=== TO DO ===
Print the data that follows exactly as it stands, from its first line through the line containing "Cl 3.702 8.022 8.186", and stop there.

*** Opening WORKING DATA ***

Relaxed structures: Fr2NaAlCl6

Films of Fr2NaAlCl6 with (110) faces were cut to different thicknesses. Each has the bulk's composition, and bare surfaces. Indices refer to the conventional cell of the ordered crystal (Fm-3m). The in-plane lattice was held at the bulk's, and all atoms relaxed.

Fr2NaAlCl6 (Fm-3m), relaxed in PBEsol:
{"group": "Fm-3m", "cell": {"a": 10.297}, "sites": [["Al", "4b", 0, 0, 0.5], ["Cl", "24e", 0, 0, 0.2727], ["Fr", "8c", 0.25, 0.25, 0.25], ["Na", "4a", 0, 0, 0]]}

The (110) surface of Fr2NaAlCl6 (Fm-3m), 7.3 Å film, relaxed in HSE06:
20
Lattice="7.4035 0 0 0 10.4702 0 0 0 19.9506" pbc="T T F"
Cl 2.039 0 6.588
Cl 5.365 0 6.588
Al 3.702 0 8.064
Fr 0 2.447 8.115
Fr 0 8.023 8.115
Cl 3.702 2.449 8.186
Cl 3.702 8.022 8.186
Na 3.702 5.235 8.463
Cl 2.104 0 9.891
Cl 5.299 0 9.891
Cl 1.597 5.235 10.06
Cl 5.806 5.235 10.06
Na 0 0 11.488
Cl 0 2.787 11.765
Fr 3.702 2.788 11.836
Cl 0 7.684 11.765
Fr 3.702 7.682 11.836
Al 0 5.235 11.887
Cl 1.663 5.235 13.363
Cl 5.74 5.235 13.363

The (110) surface of Fr2NaAlCl6 (Fm-3m), 7.3 Å film, relaxed in PBEsol:
20
Lattice="7.2814 0 0 0 10.2974 0 0 0 19.9506" pbc="T T F"
Cl 1.97 0 6.614
Cl 5.311 0 6.614
Al 3.641 0 8.085
Fr 0 2.391 8.191
Cl 3.641 2.42 8.208
Fr 0 7.906 8.191
Cl 3.641 7.877 8.208
Na 3.641 5.149 8.387
Cl 2.055 0 9.918
Cl 5.226 0 9.918
Cl 1.586 5.149 10.033
Cl 5.696 5.149 10.033
Na 0 0 11.564
Cl 0 2.729 11.742
Cl 0 7.569 11.742
Fr 3.641 2.758 11.76
Fr 3.641 7.54 11.76
Al 0 5.149 11.865
Cl 1.671 5.149 13.337
Cl 5.611 5.149 13.337

The (110) surface of Fr2NaAlCl6 (Fm-3m), 7.3 Å film, relaxed in r2SCAN:
20
Lattice="7.3522 0 0 0 10.3976 0 0 0 19.9506" pbc="T T F"
Cl 2.01 0 6.578
Cl 5.342 0 6.578
Al 3.676 0 8.054
Fr 0 2.446 8.13
Fr 0 7.951 8.13
Cl 3.676 2.446 8.186
Cl 3.676 7.952 8.186
Na 3.676 5.199 8.433
Cl 2.072 0 9.887
Cl 5.281 0 9.887
Cl 1.604 5.199 10.063
Cl 5.748 5.199 10.063
Na 0 0 11.517
Cl 0 2.753 11.764
Fr 3.676 2.752 11.82
Cl 0 7.644 11.764
Fr 3.676 7.645 11.82
Al 0 5.199 11.897
Cl 1.666 5.199 13.372
Cl 5.687 5.199 13.372

The (110) surface of Fr2NaAlCl6 (Fm-3m), 10.9 Å film, relaxed in HSE06:
30
Lattice="7.4035 0 0 0 10.4702 0 0 0 23.5914" pbc="T T F"
Cl 2.054 0 6.507
Cl 5.35 0 6.507
Al 3.702 0 8.011
Fr 0 2.404 8.049
Fr 0 8.066 8.049
Cl 3.702 2.472 8.12
Cl 3.702 7.998 8.12
Na 3.702 5.235 8.461
Cl 2.064 0 9.788
Cl 5.339 0 9.788
Cl 1.629 5.235 10.119
Cl 5.775 5.235 10.119
Na 0 0 11.796
Fr 3.702 2.555 11.796
Cl 0 2.896 11.796
Al 0 5.235 11.796
Cl 0 7.574 11.796
Fr 3.702 7.915 11.796
Cl 1.629 5.235 13.472
Cl 5.775 5.235 13.472
Cl 2.064 0 13.804
Cl 5.339 0 13.804
Na 3.702 5.235 15.13
Fr 0 2.404 15.543
Cl 3.702 2.472 15.472
Cl 3.702 7.998 15.472
Fr 0 8.066 15.543
Al 3.702 0 15.58
Cl 2.054 0 17.084
Cl 5.35 0 17.084

The (110) surface of Fr2NaAlCl6 (Fm-3m), 10.9 Å film, relaxed in PBEsol:
30
Lattice="7.2814 0 0 0 10.2974 0 0 0 23.5914" pbc="T T F"
Cl 1.982 0 6.565
Cl 5.3 0 6.565
Al 3.641 0 8.059
Fr 0 2.354 8.165
Cl 3.641 2.437 8.178
Fr 0 7.943 8.165
Cl 3.641 7.86 8.178
Na 3.641 5.149 8.417
Cl 2.016 0 9.846
Cl 5.266 0 9.846
Cl 1.624 5.149 10.124
Cl 5.657 5.149 10.124
Na 0 0 11.796
Fr 3.641 2.529 11.796
Cl 0 2.816 11.796
Al 0 5.149 11.796
Cl 0 7.482 11.796
Fr 3.641 7.768 11.796
Cl 1.624 5.149 13.467
Cl 5.657 5.149 13.467
Cl 2.016 0 13.745
Cl 5.266 0 13.745
Na 3.641 5.149 15.175
Fr 0 2.354 15.426
Cl 3.641 2.437 15.413
Fr 0 7.943 15.426
Cl 3.641 7.86 15.413
Al 3.641 0 15.532
Cl 1.982 0 17.027
Cl 5.3 0 17.027

The (110) surface of Fr2NaAlCl6 (Fm-3m), 10.9 Å film, relaxed in r2SCAN:
30
Lattice="7.3522 0 0 0 10.3976 0 0 0 23.5914" pbc="T T F"
Cl 2.024 0 6.518
Cl 5.328 0 6.518
Al 3.676 0 8.02
Fr 0 2.409 8.088
Cl 3.676 2.467 8.135
Cl 3.676 7.931 8.135
Fr 0 7.989 8.088
Na 3.676 5.199 8.43
Cl 2.035 0 9.808
Cl 5.318 0 9.808
Cl 1.633 5.199 10.119
Cl 5.719 5.199 10.119
Na 0 0 11.796
Fr 3.676 2.55 11.796
Cl 0 2.855 11.796
Al 0 5.199 11.796
Cl 0 7.543 11.796
Fr 3.676 7.848 11.796
Cl 1.633 5.199 13.472
Cl 5.719 5.199 13.472
Cl 2.035 0 13.783
Cl 5.318 0 13.783
Na 3.676 5.199 15.161
Fr 0 2.409 15.504
Cl 3.676 2.467 15.456
Cl 3.676 7.931 15.456
Fr 0 7.989 15.504
Al 3.676 0 15.572
Cl 2.024 0 17.073
Cl 5.328 0 17.073

The (110) surface of Fr2NaAlCl6 (Fm-3m), 14.6 Å film, relaxed in HSE06:
40
Lattice="7.4035 0 0 0 10.4702 0 0 0 27.2321" pbc="T T F"
Cl 2.052 0 6.49
Cl 5.352 0 6.49
Al 3.702 0 7.991
Fr 0 2.409 8.023
Fr 0 8.061 8.023
Cl 3.702 2.463 8.101
Cl 3.702 8.007 8.101
Na 3.702 5.235 8.425
Cl 2.064 0 9.778
Cl 5.339 0 9.778
Cl 1.619 5.235 10.06
Cl 5.785 5.235 10.06
Na 0 0 11.743
Cl 0 2.889 11.75
Cl 0 7.581 11.75
Fr 3.702 2.588 11.759
Al 0 5.235 11.769
Fr 3.702 7.882 11.759
Cl 1.672 5.235 13.395
Cl 5.732 5.235 13.395
Cl 2.03 0 13.837
Cl 5.373 0 13.837
Al 3.702 0 15.463
Cl 3.702 2.346 15.482
Fr 0 2.647 15.473
Na 3.702 5.235 15.489
Fr 0 7.823 15.473
Cl 3.702 8.124 15.482
Cl 2.083 0 17.172
Cl 5.321 0 17.172
Cl 1.638 5.235 17.454
Cl 5.766 5.235 17.454
Na 0 0 18.807
Cl 0 2.772 19.131
Cl 0 7.698 19.131
Fr 3.702 2.826 19.209
Al 0 5.235 19.241
Fr 3.702 7.644 19.209
Cl 1.65 5.235 20.742
Cl 5.754 5.235 20.742

The (110) surface of Fr2NaAlCl6 (Fm-3m), 14.6 Å film, relaxed in PBEsol:
40
Lattice="7.2814 0 0 0 10.2974 0 0 0 27.2321" pbc="T T F"
Cl 1.981 0 6.578
Cl 5.3 0 6.578
Al 3.641 0 8.071
Fr 0 2.359 8.169
Cl 3.641 2.431 8.191
Fr 0 7.939 8.169
Cl 3.641 7.867 8.191
Na 3.641 5.149 8.405
Cl 2.017 0 9.866
Cl 5.265 0 9.866
Cl 1.615 5.149 10.092
Cl 5.667 5.149 10.092
Na 0 0 11.793
Fr 3.641 2.553 11.787
Cl 0 2.811 11.779
Al 0 5.149 11.791
Cl 0 7.487 11.779
Fr 3.641 7.745 11.787
Cl 1.665 5.149 13.414
Cl 5.617 5.149 13.414
Cl 1.976 0 13.818
Cl 5.306 0 13.818
Al 3.641 0 15.441
Fr 0 2.596 15.445
Na 3.641 5.149 15.439
Fr 0 7.702 15.445
Cl 3.641 2.338 15.453
Cl 3.641 7.959 15.453
Cl 2.026 0 17.14
Cl 5.255 0 17.14
Cl 1.624 5.149 17.366
Cl 5.658 5.149 17.366
Na 0 0 18.827
Cl 0 2.718 19.041
Cl 0 7.579 19.041
Fr 3.641 2.79 19.063
Fr 3.641 7.507 19.063
Al 0 5.149 19.161
Cl 1.66 5.149 20.654
Cl 5.622 5.149 20.654

The (110) surface of Fr2NaAlCl6 (Fm-3m), 14.6 Å film, relaxed in r2SCAN:
40
Lattice="7.3522 0 0 0 10.3976 0 0 0 27.2321" pbc="T T F"
Cl 2.022 0 6.511
Cl 5.33 0 6.511
Al 3.676 0 8.01
Fr 0 2.413 8.072
Cl 3.676 2.459 8.127
Cl 3.676 7.939 8.127
Fr 0 7.985 8.072
Na 3.676 5.199 8.406
Cl 2.036 0 9.807
Cl 5.316 0 9.807
Cl 1.624 5.199 10.074
Cl 5.728 5.199 10.074
Na 0 0 11.761
Fr 3.676 2.576 11.771
Cl 0 2.848 11.761
Al 0 5.199 11.783
Cl 0 7.549 11.761
Fr 3.676 7.822 11.771
Cl 1.674 5.199 13.413
Cl 5.679 5.199 13.413
Cl 2.002 0 13.819
Cl 5.35 0 13.819
Al 3.676 0 15.449
Cl 3.676 2.351 15.471
Fr 0 2.623 15.461
Na 3.676 5.199 15.471
Fr 0 7.775 15.461
Cl 3.676 8.047 15.471
Cl 2.052 0 17.158
Cl 5.3 0 17.158
Cl 1.64 5.199 17.425
Cl 5.712 5.199 17.425
Na 0 0 18.826
Cl 0 2.74 19.105
Cl 0 7.658 19.105
Fr 3.676 2.786 19.16
Al 0 5.199 19.222
Fr 3.676 7.612 19.16
Cl 1.654 5.199 20.721
Cl 5.698 5.199 20.721

Relaxed surfaces of ZnO (F-43m)

Miller indices refer to the conventional cell with roughly a = 4.5 Å. A slab's termination, or an adsorbate's site, needn't be the most stable one. Unless it was free, the lattice is the bulk crystal's, which may come from another functional.

A (110) slab (10 O and 10 Zn atoms), relaxed in r2SCAN+rVV10:
20
Lattice="3.2095 0 0 0 4.5389 0 0 0 28.3827" pbc="T T F"
O 1.605 1.092 6.962
Zn 0 0.205 7.196
Zn 1.605 2.261 8.524
O 0 3.378 8.578
O 1.605 1.119 10.164
Zn 0 4.523 10.2
Zn 1.605 2.243 11.773
O 0 3.38 11.79
O 1.605 1.112 13.384
Zn 0 4.516 13.395
Zn 1.605 2.247 14.988
O 0 3.382 14.999
O 1.605 1.111 16.593
Zn 0 4.512 16.61
Zn 1.605 2.253 18.182
O 0 3.388 18.218
O 1.605 1.109 19.804
Zn 0 4.531 19.859
Zn 1.605 2.475 21.187
O 0 3.362 21.421

A (110) slab (14 O and 14 Zn atoms), relaxed in r2SCAN+rVV10 with the first 8 atoms held:
28
Lattice="3.2095 0 0 0 4.5389 0 0 0 34.8016" pbc="T T F"
Zn 1.605 2.269 14.994
O 0 3.404 14.994
Zn 0 0 16.598
O 1.605 1.135 16.598
Zn 1.605 2.269 18.203
O 0 3.404 18.203
Zn 0 0 19.808
O 1.605 1.135 19.808
O 1.605 1.116 6.96
Zn 0 0.229 7.195
Zn 1.605 2.283 8.523
O 0 3.401 8.577
Zn 0 0.007 10.199
O 1.605 1.142 10.166
Zn 1.605 2.267 11.775
O 0 3.404 11.789
Zn 0 0.002 13.393
O 1.605 1.138 13.387
Zn 1.605 2.272 21.409
O 0 3.407 21.415
O 1.605 1.135 23.012
Zn 0 4.536 23.027
Zn 1.605 2.276 24.602
O 0 3.412 24.636
O 1.605 1.132 26.225
Zn 0 0.014 26.279
Zn 1.605 2.498 27.606
O 0 3.386 27.842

*** Closing WORKING DATA ***

=== OUTPUT FOR THIS TASK ===
Relaxed structures: Fr2NaAlCl6

Films of Fr2NaAlCl6 with (110) faces were cut to different thicknesses. Each has the bulk's composition, and bare surfaces. Indices refer to the conventional cell of the ordered crystal (Fm-3m). The in-plane lattice was held at the bulk's, and all atoms relaxed.

Fr2NaAlCl6 (Fm-3m), relaxed in PBEsol:
{"group": "Fm-3m", "cell": {"a": 10.297}, "sites": [["Al", "4b", 0, 0, 0.5], ["Cl", "24e", 0, 0, 0.2727], ["Fr", "8c", 0.25, 0.25, 0.25], ["Na", "4a", 0, 0, 0]]}

The (110) surface of Fr2NaAlCl6 (Fm-3m), 7.3 Å film, relaxed in HSE06:
20
Lattice="7.4035 0 0 0 10.4702 0 0 0 19.9506" pbc="T T F"
Cl 2.039 0 6.588
Cl 5.365 0 6.588
Al 3.702 0 8.064
Fr 0 2.447 8.115
Fr 0 8.023 8.115
Cl 3.702 2.449 8.186
Cl 3.702 8.022 8.186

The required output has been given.